→ **Task brief**
Restate the records below word for word, leaving nothing out.

→ **Input data**
###

Relaxed structures: amorphous SiO2/HfO2 with an oxide layer of 75% In and 25% Y

Each slab has the added oxide between SiO2 below and HfO2 above. Learned potentials melted, quenched and relaxed it. DFT then relaxed only its middle, for up to 12 steps.

A slab (Hf24In6O108Si24Y2), relaxed in r2SCAN:
164
Lattice="10.5 0 0 0 10.5 0 0 0 29" pbc="T T F"
O 2.121 7.28 5.146
O 0.8 4.905 5.162
O 0.813 2.128 5.508
O 10.127 7.461 5.517
O 3.674 9.359 5.451
O 4.831 1.484 5.556
O 3.021 3.514 5.623
Si 0.868 6.426 5.73
O 6.137 9.443 5.787
Si 1.425 3.586 5.911
O 0.05 10.174 5.92
Si 4.831 10.38 6.03
Si 3.241 7.932 6.118
Si 4.372 2.923 6.311
O 5.405 4.219 6.296
O 4.287 6.705 6.303
O 6.742 6.724 6.539
Si 9.913 8.779 6.471
Si 0.687 0.964 6.657
O 8.355 8.876 6.701
Si 6.857 8.357 6.783
Si 5.452 5.758 6.909
O 1.055 6.288 7.349
O 2.126 0.716 7.4
O 1.073 3.748 7.486
O 2.691 8.242 7.636
O 4.603 10.493 7.622
O 10.264 1.556 7.881
O 4.023 2.496 7.855
O 0.096 8.623 7.933
Si 1.317 7.613 8.239
Si 3.498 0.993 8.252
O 6.269 8.581 8.269
O 5.309 5.519 8.516
Si 0.381 2.865 8.64
O 9.578 3.298 9.571
O 1.534 2.497 9.686
O 1.529 7.34 9.801
O 3.474 0.732 9.908
Si 6.468 8.64 9.869
Si 5.522 5.779 10.053
O 9.243 0.702 10.235
O 8.018 8.89 10.223
O 6.686 4.774 10.507
O 5.972 7.249 10.477
O 5.477 9.713 10.602
O 4.085 5.456 10.71
Si 9.132 2.243 10.752
Si 9.099 9.798 11.021
O 0.105 9.115 11.078
Si 4.052 10.242 11.096
O 7.562 2.432 11.175
Si 1.447 8.203 11.153
O 2.839 9.145 11.381
Y 1.898 2.175 11.716
Si 6.68 3.682 11.684
O 10.18 2.345 12.009
O 5.069 3.427 12.014
Si 3.965 4.68 12.117
O 2.407 4.262 12.339
O 4.244 0.613 12.501
O 1.476 7.264 12.466
O 8.548 10.115 12.514
O 8.237 6.861 12.933
O 7.415 4.292 12.956
O 1.554 0.57 13.159
O 4.396 5.69 13.273
In 10.052 0.849 13.676
Si 8.222 5.468 13.715
Hf 1.123 5.562 13.761
O 9.766 4.985 13.983
In 8.083 8.582 14.033
Y 2 9.034 14.037
Si 4.529 1.107 14.094
O 3.776 2.533 14.336
O 10.251 9.26 14.268
O 6.104 1.273 14.467
O 6.038 8.279 14.524
O 8.638 2.197 14.556
Hf 5.27 6.409 14.875
O 1.939 4.256 15.013
O 3.878 0.02 15.132
O 7.265 5.613 15.07
O 1.147 6.967 15.088
Si 7.519 1.277 15.287
O 3.607 7.623 15.353
Si 3.321 3.602 15.544
O 8.032 10.244 15.507
O 0.178 1.144 15.86
O 4.454 4.709 15.899
O 8.688 7.716 16.041
O 1.615 9.473 16.136
In 4.977 8.988 16.287
Hf 10.016 9.259 16.311
In 9.673 2.872 16.511
In 2.071 0.923 16.707
O 7.579 1.822 16.837
O 3.083 2.714 16.886
O 5.721 6.843 16.898
Hf 2.057 7.356 16.878
Hf 7.782 6.212 17.086
O 9.206 4.77 17.316
O 0.342 7.977 17.694
O 2.687 5.751 17.77
O 3.359 8.631 17.904
O 6.154 9.52 17.897
O 6.508 4.6 17.991
Hf 4.63 5.473 18.124
O 9.484 10.099 18.072
O 0.392 2.947 18.215
Hf 7.637 0.254 18.282
O 2.629 0.888 18.774
O 7.849 7.338 18.76
In 2.43 2.947 19.276
Hf 9.996 4.558 19.307
O 6.966 1.616 19.438
O 10.217 6.452 19.533
Hf 9.786 8.336 19.526
Hf 2.873 9.576 19.549
Hf 6.462 3.418 19.636
O 4.426 3.88 19.557
O 5.044 6.7 19.581
Hf 6.226 8.242 19.678
O 8.152 4.323 20.135
O 0.981 9.369 20.125
O 7.973 9.518 20.072
O 1.264 4.337 20.178
O 4.732 9.612 20.192
O 2.836 3.043 21.765
O 6.333 3.045 21.767
O 9.835 3.039 21.769
O 2.835 8.291 21.781
O 6.334 8.292 21.781
O 9.835 8.288 21.78
O 2.836 0.317 21.969
O 6.338 0.317 21.971
O 9.836 0.312 21.974
O 2.835 5.569 21.966
O 6.341 5.569 21.971
O 9.838 5.567 21.967
Hf 1.086 4.455 22.251
Hf 4.587 4.457 22.251
Hf 8.088 4.455 22.255
Hf 1.087 9.703 22.265
Hf 4.586 9.704 22.265
Hf 8.085 9.702 22.267
Hf 2.837 1.793 23.351
Hf 6.337 1.793 23.352
Hf 9.837 1.788 23.353
Hf 2.837 7.036 23.36
Hf 6.338 7.038 23.362
Hf 9.838 7.035 23.36
O 1.089 3.083 23.722
O 4.583 3.085 23.722
O 8.082 3.082 23.724
O 1.087 8.33 23.736
O 4.585 8.33 23.736
O 8.082 8.329 23.738
O 1.087 0.645 23.783
O 4.587 0.646 23.782
O 8.087 0.644 23.787
O 1.086 5.889 23.782
O 4.586 5.89 23.78
O 8.092 5.889 23.785

A slab (Hf24In6O108Si24Y2), relaxed in r2SCAN:
164
Lattice="10.5 0 0 0 10.5 0 0 0 29" pbc="T T F"
O 8.537 1.519 5.241
O 7.318 6.586 5.343
O 7.627 9.33 5.277
O 8.149 4.062 5.516
O 9.685 7.836 5.473
O 0.241 3.421 5.584
O 1.026 5.926 5.747
Si 9.214 2.897 5.9
O 5.529 4.662 5.888
Si 8.112 7.9 5.907
Si 7.677 0.293 5.972
O 2.837 4.144 6.135
Si 7.079 5.138 6.078
Si 0.442 7.311 6.326
O 6.146 0.677 6.405
Si 1.261 4.443 6.385
O 1.574 8.473 6.592
Si 4.309 4.074 6.814
O 4.557 2.524 7.126
O 8.451 0.153 7.39
O 9.367 2.627 7.498
O 7.882 7.853 7.528
Si 5.653 1.527 7.725
O 7.405 5.312 7.669
O 10.353 6.924 7.777
O 3.285 7.091 7.89
O 0.984 4.418 8.005
Si 2.449 8.462 7.975
O 4.376 4.827 8.248
Si 8.473 1.536 8.258
O 7.002 2.208 8.328
O 3.362 9.729 8.323
Si 7.291 6.694 8.518
O 5.745 7.101 8.666
Si 4.351 6.326 8.824
O 5.051 0.844 9.075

###

→ **Response for this exercise**
Relaxed structures: amorphous SiO2/HfO2 with an oxide layer of 75% In and 25% Y

Each slab has the added oxide between SiO2 below and HfO2 above. Learned potentials melted, quenched and relaxed it. DFT then relaxed only its middle, for up to 12 steps.

A slab (Hf24In6O108Si24Y2), relaxed in r2SCAN:
164
Lattice="10.5 0 0 0 10.5 0 0 0 29" pbc="T T F"
O 2.121 7.28 5.146
O 0.8 4.905 5.162
O 0.813 2.128 5.508
O 10.127 7.461 5.517
O 3.674 9.359 5.451
O 4.831 1.484 5.556
O 3.021 3.514 5.623
Si 0.868 6.426 5.73
O 6.137 9.443 5.787
Si 1.425 3.586 5.911
O 0.05 10.174 5.92
Si 4.831 10.38 6.03
Si 3.241 7.932 6.118
Si 4.372 2.923 6.311
O 5.405 4.219 6.296
O 4.287 6.705 6.303
O 6.742 6.724 6.539
Si 9.913 8.779 6.471
Si 0.687 0.964 6.657
O 8.355 8.876 6.701
Si 6.857 8.357 6.783
Si 5.452 5.758 6.909
O 1.055 6.288 7.349
O 2.126 0.716 7.4
O 1.073 3.748 7.486
O 2.691 8.242 7.636
O 4.603 10.493 7.622
O 10.264 1.556 7.881
O 4.023 2.496 7.855
O 0.096 8.623 7.933
Si 1.317 7.613 8.239
Si 3.498 0.993 8.252
O 6.269 8.581 8.269
O 5.309 5.519 8.516
Si 0.381 2.865 8.64
O 9.578 3.298 9.571
O 1.534 2.497 9.686
O 1.529 7.34 9.801
O 3.474 0.732 9.908
Si 6.468 8.64 9.869
Si 5.522 5.779 10.053
O 9.243 0.702 10.235
O 8.018 8.89 10.223
O 6.686 4.774 10.507
O 5.972 7.249 10.477
O 5.477 9.713 10.602
O 4.085 5.456 10.71
Si 9.132 2.243 10.752
Si 9.099 9.798 11.021
O 0.105 9.115 11.078
Si 4.052 10.242 11.096
O 7.562 2.432 11.175
Si 1.447 8.203 11.153
O 2.839 9.145 11.381
Y 1.898 2.175 11.716
Si 6.68 3.682 11.684
O 10.18 2.345 12.009
O 5.069 3.427 12.014
Si 3.965 4.68 12.117
O 2.407 4.262 12.339
O 4.244 0.613 12.501
O 1.476 7.264 12.466
O 8.548 10.115 12.514
O 8.237 6.861 12.933
O 7.415 4.292 12.956
O 1.554 0.57 13.159
O 4.396 5.69 13.273
In 10.052 0.849 13.676
Si 8.222 5.468 13.715
Hf 1.123 5.562 13.761
O 9.766 4.985 13.983
In 8.083 8.582 14.033
Y 2 9.034 14.037
Si 4.529 1.107 14.094
O 3.776 2.533 14.336
O 10.251 9.26 14.268
O 6.104 1.273 14.467
O 6.038 8.279 14.524
O 8.638 2.197 14.556
Hf 5.27 6.409 14.875
O 1.939 4.256 15.013
O 3.878 0.02 15.132
O 7.265 5.613 15.07
O 1.147 6.967 15.088
Si 7.519 1.277 15.287
O 3.607 7.623 15.353
Si 3.321 3.602 15.544
O 8.032 10.244 15.507
O 0.178 1.144 15.86
O 4.454 4.709 15.899
O 8.688 7.716 16.041
O 1.615 9.473 16.136
In 4.977 8.988 16.287
Hf 10.016 9.259 16.311
In 9.673 2.872 16.511
In 2.071 0.923 16.707
O 7.579 1.822 16.837
O 3.083 2.714 16.886
O 5.721 6.843 16.898
Hf 2.057 7.356 16.878
Hf 7.782 6.212 17.086
O 9.206 4.77 17.316
O 0.342 7.977 17.694
O 2.687 5.751 17.77
O 3.359 8.631 17.904
O 6.154 9.52 17.897
O 6.508 4.6 17.991
Hf 4.63 5.473 18.124
O 9.484 10.099 18.072
O 0.392 2.947 18.215
Hf 7.637 0.254 18.282
O 2.629 0.888 18.774
O 7.849 7.338 18.76
In 2.43 2.947 19.276
Hf 9.996 4.558 19.307
O 6.966 1.616 19.438
O 10.217 6.452 19.533
Hf 9.786 8.336 19.526
Hf 2.873 9.576 19.549
Hf 6.462 3.418 19.636
O 4.426 3.88 19.557
O 5.044 6.7 19.581
Hf 6.226 8.242 19.678
O 8.152 4.323 20.135
O 0.981 9.369 20.125
O 7.973 9.518 20.072
O 1.264 4.337 20.178
O 4.732 9.612 20.192
O 2.836 3.043 21.765
O 6.333 3.045 21.767
O 9.835 3.039 21.769
O 2.835 8.291 21.781
O 6.334 8.292 21.781
O 9.835 8.288 21.78
O 2.836 0.317 21.969
O 6.338 0.317 21.971
O 9.836 0.312 21.974
O 2.835 5.569 21.966
O 6.341 5.569 21.971
O 9.838 5.567 21.967
Hf 1.086 4.455 22.251
Hf 4.587 4.457 22.251
Hf 8.088 4.455 22.255
Hf 1.087 9.703 22.265
Hf 4.586 9.704 22.265
Hf 8.085 9.702 22.267
Hf 2.837 1.793 23.351
Hf 6.337 1.793 23.352
Hf 9.837 1.788 23.353
Hf 2.837 7.036 23.36
Hf 6.338 7.038 23.362
Hf 9.838 7.035 23.36
O 1.089 3.083 23.722
O 4.583 3.085 23.722
O 8.082 3.082 23.724
O 1.087 8.33 23.736
O 4.585 8.33 23.736
O 8.082 8.329 23.738
O 1.087 0.645 23.783
O 4.587 0.646 23.782
O 8.087 0.644 23.787
O 1.086 5.889 23.782
O 4.586 5.89 23.78
O 8.092 5.889 23.785

A slab (Hf24In6O108Si24Y2), relaxed in r2SCAN:
164
Lattice="10.5 0 0 0 10.5 0 0 0 29" pbc="T T F"
O 8.537 1.519 5.241
O 7.318 6.586 5.343
O 7.627 9.33 5.277
O 8.149 4.062 5.516
O 9.685 7.836 5.473
O 0.241 3.421 5.584
O 1.026 5.926 5.747
Si 9.214 2.897 5.9
O 5.529 4.662 5.888
Si 8.112 7.9 5.907
Si 7.677 0.293 5.972
O 2.837 4.144 6.135
Si 7.079 5.138 6.078
Si 0.442 7.311 6.326
O 6.146 0.677 6.405
Si 1.261 4.443 6.385
O 1.574 8.473 6.592
Si 4.309 4.074 6.814
O 4.557 2.524 7.126
O 8.451 0.153 7.39
O 9.367 2.627 7.498
O 7.882 7.853 7.528
Si 5.653 1.527 7.725
O 7.405 5.312 7.669
O 10.353 6.924 7.777
O 3.285 7.091 7.89
O 0.984 4.418 8.005
Si 2.449 8.462 7.975
O 4.376 4.827 8.248
Si 8.473 1.536 8.258
O 7.002 2.208 8.328
O 3.362 9.729 8.323
Si 7.291 6.694 8.518
O 5.745 7.101 8.666
Si 4.351 6.326 8.824
O 5.051 0.844 9.075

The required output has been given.